Aim of the task:
Repeat nothing but the lines below running from the one containing "¹⁷O 5.64 MHz |" to the one containing "line) 99.20 eV |". Keep both end lines.

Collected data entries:

| formula | symmetry | system | theory | remark | result |
|---|---|---|---|---|---|
| Ir thermal ALD (Ir(EtCp)(COD)/purge/O2/purge/CH3OH/purge) on Ir(111) | - | doses: 10 Pa for 2 s then 100 Pa for 10 s then 100 Pa for 10 s, with 5 s purges, cod: 1,5-cyclooctadiene | a mean-field microkinetic model on rev-vdW-DF2 (worse than guessing on published processes) | this model missed its lab check; the model has no sink for the precursor's carbon, so any that stays limits growth; no growth of Ir, with solid C favoured; that may be false, as this functional puts deposition too far uphill | net Ir growth per cycle (200 °C) 0.00 atoms/nm² |
| methyl-functionalized amorphous SiO2 (model of SiOCH) with 2.8 Si-CH3/nm² and 1.4 OH/nm² | - | reaction O-H* + CoCp2 → O-Co(C5H5)* + CpH (CoCp2 = bis(cyclopentadienyl)cobalt) at a full inhibitor layer of acetic acid (bound by AcOH + OH* → C2H3O2* + H2O; 0.7 per nm²), 1.45 nm² supercell | optB88-vdW//r2SCAN+rVV10 | not checked against measurements; from a constrained structure, not a true saddle; one patch of a glass that a learned potential made; the slab may have a lower form; the true top may be higher | transition-state energy (relative to the separated reactants) 0.83 eV; activation barrier (from the adsorbed state) 1.58 eV; shift of the transition-state energy by the inhibitor (inhibited less uninhibited surface, each at its best site) 0.54 eV |
| In-Ga-Zn oxide (amorphous, 3:1:2 metal atomic ratio) | - | O atom (bonded to 1 In, 1 Ga and 2 Zn; 3.04 Å from the defect) at an O vacancy (charge +2; the missing O was bonded to 2 In and 1 Ga; nearest metals In at 2.3 Å, In at 2.4 Å, Ga at 2.6 Å, Zn at 3.4 Å and Ga at 3.5 Å) | r2SCAN | not checked against measurements; a learned potential made the glass; without the cell's charged background, about 0.2 eV higher per unit of positive charge; with the core hole its sign may differ | initial-state O 1s binding-energy shift (relative to its element's mean in the defect-free film) 1.44 eV; initial-state O 1s binding-energy shift (relative to the same atom without the defect) 0.49 eV |
| ligand exchange reaction [Ga(H2O)6]³⁺ + NO2⁻ → [Ga(NO2)(H2O)5]²⁺ + H2O in water | - | ligand, in any protonation state: nitrite | ωB97M-V/SMD//B3LYP-D4 with 12 explicit outer waters | this method missed its lab check; the method's mean absolute error on like measurements is 1.8 log units | log10 of the binding constant at 25 °C 2.6; standard Gibbs energy of reaction at 25 °C -14.9 kJ/mol |
| electron-induced ion-pair dissociation of gaseous SnF2(NH2) into NH2⁺ and SnF2⁻ | - | - | ωB97M-V//ωB97X-D3(BJ) | not checked against measurements | thermochemical threshold energy at 0 K 11.07 eV |
| slab model of the orthorhombic Pca21 Hf0.5Zr0.5O2 (001) surface (free-standing, 6 cation layers) | - | 3 H2O adsorbed per side and 1 H⁺ moved to the negative side from the positive side for every 26 Å², alternately stacked Hf and Zr planes, polar direction parallel to c | one-shot HSE06 on r2SCAN+rVV10 orbitals and geometries | not checked against measurements; rough, as the bare film leaves this phase | energy change from the bare film (per cell, taking up H2O, negative if favorable) -5.916 eV |
| reaction Rh(acac)2* + O* → Rh(acac)* + CH3C(O)2CHC(CH3)O* on Rh(111) | - | acac: acetylacetonate | RPBE//rev-vdW-DF2 | this method puts whole depositions too far uphill | reaction energy (each species adsorbed separately) 0.95 eV |
| gallium zinc oxide (amorphous, 5 Ga per 1 Zn) | - | O atom (bonded to 3 Ga; 3.52 Å from the defect) at interstitial H (charge -1; as a hydroxyl; nearest metals Ga at 2.3 Å, Zn at 2.8 Å, Ga at 3.0 Å, Ga at 3.1 Å and Ga at 3.1 Å) | LAK on r2SCAN geometries | such values missed their lab check; a learned potential made the glass; metals trap two of the electrons, and in HSE06 such forms are almost never as stable as charge +1 | quadrupole coupling C_Q of ¹⁷O 5.64 MHz |
| NiAl film growth from Ni(CO)4–AlH3(N(CH3)3) thermal ALD cycles on NiAl(110) terminated by both aluminum and nickel | - | doses: 10 Pa for 2 s then 100 Pa for 10 s, with 5 s purges | a mean-field microkinetic model on optB88-vdW//rev-vdW-DF2 (worse than guessing on published processes) | this model missed its lab check; growth from the precursor alone may be false; the model has no sink for the precursor's carbon, so any that stays limits growth; unlimited, CVD-like growth from an endless supply of gas, off the film's composition, with solid Al2O3 favoured; the co-reactant alone keeps depositing its own metal | net Al growth per cycle (100 °C) 1e+06 atoms/nm²; net Ni growth per cycle (100 °C) 5.0 atoms/nm² |
| InP | F-43m | Tl substituting for In at an intrinsic stacking fault (ISF) on (111), charge state 0 | r2SCAN (VASP) | - | Bader charge of Tl (on the site nearest the fault plane) 0.6 e; shortest Tl-P distance (on the site nearest the fault plane) 2.608 Å; displacement of Tl off its site (on the site nearest the fault plane) 0.01 Å; Bader charge of Tl (far from the fault) 0.5 e; shortest Tl-P distance (far from the fault) 2.606 Å; displacement of Tl off its site (far from the fault) 0.00 Å |
| pristine molybdenum (110) substrate | - | Si atom (in SiH2; bonded to 2 H, and to 4 Mo of the surface) of the adsorbed product of the step SiH3* → SiH2* + H* (earlier: SiH4 dissociates at its bond to H), at a coverage of 0.89/nm² | RPBE ΔSCF on r2SCAN+rVV10 geometries | its lab check passed, but had no case like this; the product may have lower forms | core-level Si 2p3/2 binding energy (from the Fermi level, calibrated to one measured line) 99.20 eV |
| gas-phase dipolar dissociation e⁻ + WF → W⁺ + F⁻ + e⁻ | - | - | r2SCAN-D4//ωB97X-D3(BJ) | not checked against measurements; includes a large, rough spin-orbit shift | thermochemical threshold energy at 0 K 10.06 eV |
| Si | - | divacancy (VSi–VSi), charge -1, spin 1/2, about Cs symmetry, nucleus: Si with 3 Si at 2.36 to 2.40 Å, 3.58 Å from the atom with the most spin, mean of 2 alike | HSE06 | the ground state is unsure; may not be the lowest state of this charge; may be spin-contaminated; not the lowest state that a search found; the isotropic part lacks core polarization | principal ²⁹Si hyperfine value (smallest in size) -368 MHz; principal ²⁹Si hyperfine value (middle in size) -370 MHz; principal ²⁹Si hyperfine value (largest in size) -430 MHz |
| Hf0.5Zr0.5O2 in the polar orthorhombic phase (space group Pca2_1, No. 29) with uncompensated V_O on 1.56% of O sites | - | mechanically free, single Hf16Zr16O63 SQS, monodomain, long axis as 1, polarization as 3, sign of P taken from the fluorite reference | HSE06 | not checked against measurements | piezoelectric constant d33 -2.2 pm/V; piezoelectric constant d31 -3.5 pm/V; piezoelectric constant d32 -1.9 pm/V; piezoelectric constant d15 -3.3 pm/V; piezoelectric constant d24 6.2 pm/V; piezoelectric constant d33,f of a clamped film (along c) -3.80 pm/V |
| RuAl | Pm-3m | Fe on the Ru site (FeRu), chemical-potential range limited by precipitation of the pure elements or by vacancies forming spontaneously, without other compounds as competing phases | RPBE on r2SCAN geometries | not checked against measurements | solution energy (Ru-rich, Fe from bulk Fe) 0.50 eV; solution energy (Al-rich, Fe from bulk Fe) -0.77 eV |
| Si adsorbed on Al/Co-terminated CoAl(110) | - | silicon coverage of 1.5 nm⁻², most stable position | BEEF-vdW on rescaled rev-vdW-DF2 geometries | the same calculation in rev-vdW-DF2 missed its lab check on pure metals; metastable, as a structure with a displaced host atom lies lower | adsorption energy (Si taken from solid Si, negative if exothermic) -0.36 eV |
| an isolated pair of neutral Zn and Bi atoms | - | lowest electronic state found, relative to the separate atoms | scalar-relativistic Hartree-Fock | not checked against measurements | interaction energy (0.35 Å apart) 8678.1 eV; interaction energy (0.4 Å apart) 5981.9 eV; interaction energy (0.45 Å apart) 4240.7 eV; interaction energy (0.5 Å apart) 3038.5 eV; interaction energy (0.6 Å apart) 1606.0 eV; interaction energy (0.7 Å apart) 911.3 eV |
| Ni(EtCp) adsorbed on Ni-terminated δ-Ni2Si(100) (axes b < a < c) | - | - | rev-vdW-DF2 | - | net Bader charge on the adsorbate -0.22 e; work function change on adsorption (one adsorbate per 1.05 nm²) -1.05 eV; highest harmonic wavenumber of the adsorbate 3111 cm-1 |
| SOCl2 adsorbed on Ru(0001) bearing a monolayer H overlayer in fcc hollows | - | molecularly adsorbed at 0.99 per nm² | r2SCAN+rVV10 | - | net Bader charge on the adsorbate -0.04 e; work function change on adsorption 0.40 eV |
| gallium zinc oxide (amorphous, 1 Ga per 5 Zn) | - | O atom (bonded to 2 Ga and 1 Zn; to 1 Ga and 3 Zn without the defect; 1.91 Å from the defect) at an O vacancy holding two H (charge +2; as one H on metal and a hydroxyl; the missing O was bonded to 2 Ga and 1 Zn; nearest metals Ga at 1.4 Å, Zn at 1.9 Å, Ga at 2.3 Å, Zn at 3.6 Å and Zn at 3.6 Å) | HSE06 on r2SCAN geometries | such values missed their lab check; a learned potential made the glass; includes a lasting rearrangement of the glass | quadrupole coupling C_Q of ¹⁷O 4.69 MHz |
| isolated neutral Zr–Pb diatomic system | - | lowest state identified, spin-unrestricted SCF | scalar-relativistic r2SCAN | - | expectation value of S² (0.8 Å apart) 2.00; expectation value of S² (0.9 Å apart) 2.00; expectation value of S² (1 Å apart) 2.00; expectation value of S² (1.1 Å apart) 2.01; expectation value of S² (1.2 Å apart) 2.01; expectation value of S² (1.3 Å apart) 2.01 |
| gaseous POBr2 | - | name: dibromooxophosphorus | B2GP-PLYP-D3(BJ)//ωB97X-D3(BJ) | not checked against measurements | vertical ionization energy 9.59 eV; adiabatic ionization energy 8.60 eV; vertical electron affinity 2.81 eV; adiabatic electron affinity 3.74 eV; anion vertical detachment energy 4.32 eV |
| Si on Sn's site in free-standing monolayer 1T-SnS2 | - | - | rev-vdW-DF2 | a further charge may be stable | most stable charge with Fermi level in mid gap 0.00 e |
| bare C54-TiSi2(001) | - | Cl atom (bonded to Ti of the surface) of reacted TiCl4 (split into Cl3Ti (on Si and Ti) and Cl (on Ti)), coverage 0.64 per nm² | PBEsol ΔSCF on r2SCAN+rVV10 geometries | not checked against measurements; the thin slab distorts; the surface is metastable, as it has a lower form; other products may be lower | core-level Cl 2p3/2 binding-energy shift (relative to Cl bonded to Ti in gaseous TiCl4, after adding the adsorbate-free surface's work function) -4.06 eV |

Written reply:
| gallium zinc oxide (amorphous, 5 Ga per 1 Zn) | - | O atom (bonded to 3 Ga; 3.52 Å from the defect) at interstitial H (charge -1; as a hydroxyl; nearest metals Ga at 2.3 Å, Zn at 2.8 Å, Ga at 3.0 Å, Ga at 3.1 Å and Ga at 3.1 Å) | LAK on r2SCAN geometries | such values missed their lab check; a learned potential made the glass; metals trap two of the electrons, and in HSE06 such forms are almost never as stable as charge +1 | quadrupole coupling C_Q of ¹⁷O 5.64 MHz |
| NiAl film growth from Ni(CO)4–AlH3(N(CH3)3) thermal ALD cycles on NiAl(110) terminated by both aluminum and nickel | - | doses: 10 Pa for 2 s then 100 Pa for 10 s, with 5 s purges | a mean-field microkinetic model on optB88-vdW//rev-vdW-DF2 (worse than guessing on published processes) | this model missed its lab check; growth from the precursor alone may be false; the model has no sink for the precursor's carbon, so any that stays limits growth; unlimited, CVD-like growth from an endless supply of gas, off the film's composition, with solid Al2O3 favoured; the co-reactant alone keeps depositing its own metal | net Al growth per cycle (100 °C) 1e+06 atoms/nm²; net Ni growth per cycle (100 °C) 5.0 atoms/nm² |
| InP | F-43m | Tl substituting for In at an intrinsic stacking fault (ISF) on (111), charge state 0 | r2SCAN (VASP) | - | Bader charge of Tl (on the site nearest the fault plane) 0.6 e; shortest Tl-P distance (on the site nearest the fault plane) 2.608 Å; displacement of Tl off its site (on the site nearest the fault plane) 0.01 Å; Bader charge of Tl (far from the fault) 0.5 e; shortest Tl-P distance (far from the fault) 2.606 Å; displacement of Tl off its site (far from the fault) 0.00 Å |
| pristine molybdenum (110) substrate | - | Si atom (in SiH2; bonded to 2 H, and to 4 Mo of the surface) of the adsorbed product of the step SiH3* → SiH2* + H* (earlier: SiH4 dissociates at its bond to H), at a coverage of 0.89/nm² | RPBE ΔSCF on r2SCAN+rVV10 geometries | its lab check passed, but had no case like this; the product may have lower forms | core-level Si 2p3/2 binding energy (from the Fermi level, calibrated to one measured line) 99.20 eV |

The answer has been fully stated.